• WHAT IS EXPECTED:
Only lines containing "cubic" belong in the answer, each copied from the entries below.

• DATA FOR THIS TASK:
== Segment start ==

Values estimated by a neural network for known or invented materials

DyNiSe3 (R-3), (0001) surface; ML-r²SCAN+rVV10 (remark: 4f levels left out); ionization potential 6.0 eV
Y2Br2Cl(511) (C2/m, monoclinic); ML-r²SCAN+rVV10; ionization potential 4.0 eV
Al2Si2Se7(001) (C2, monoclinic); ML-r2SCAN; ionization potential 6.0 eV
CuSc3O6 (C2/m), (20-1) surface; ML-r2SCAN; ionization potential 6.7 eV
Ge2BrF3(100) (P2_13, cubic); ML-r2SCAN; ionization potential 6.8 eV
NbVO4 (P2/c), (010) surface; ML-r²SCAN+U; ionization potential 5.5 eV
Rb4CdI6 (R-3c), (11-20) surface; ML-r2SCAN; ionization potential 5.5 eV
Be5TiN4(010) (Pmma, orthorhombic); ML-r2SCAN; ionization potential 3.2 eV
SrAl4S7 (Pmn21), (010) surface; ML-r2SCAN; ionization potential 5.7 eV
BiSbO3(10-14) (R-3c, rhombohedral); ML-r²SCAN+rVV10; ionization potential 4.9 eV
Li3InSb2 (P21/c), (21-1) surface; ML-r²SCAN+rVV10; ionization potential 4.1 eV
LaAl3O6(100) (Pa-3, cubic); ML-r2SCAN; ionization potential 5.5 eV
TaNb2ClO7(-121) (P-1, triclinic); ML-r2SCAN; ionization potential 7.9 eV
Hg2ZnSiTe4 (Pc), (010) surface; ML-r2SCAN; ionization potential 5.2 eV
Al2TiO5(110) (C2/c, monoclinic); ML-r2SCAN; ionization potential 7.5 eV
CaYBiTe4 (Pnma), (001) surface; ML-r²SCAN+rVV10; ionization potential 5.4 eV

== Segment end ==

• EXERCISE RESPONSE:
Ge2BrF3(100) (P2_13, cubic); ML-r2SCAN; ionization potential 6.8 eV
LaAl3O6(100) (Pa-3, cubic); ML-r2SCAN; ionization potential 5.5 eV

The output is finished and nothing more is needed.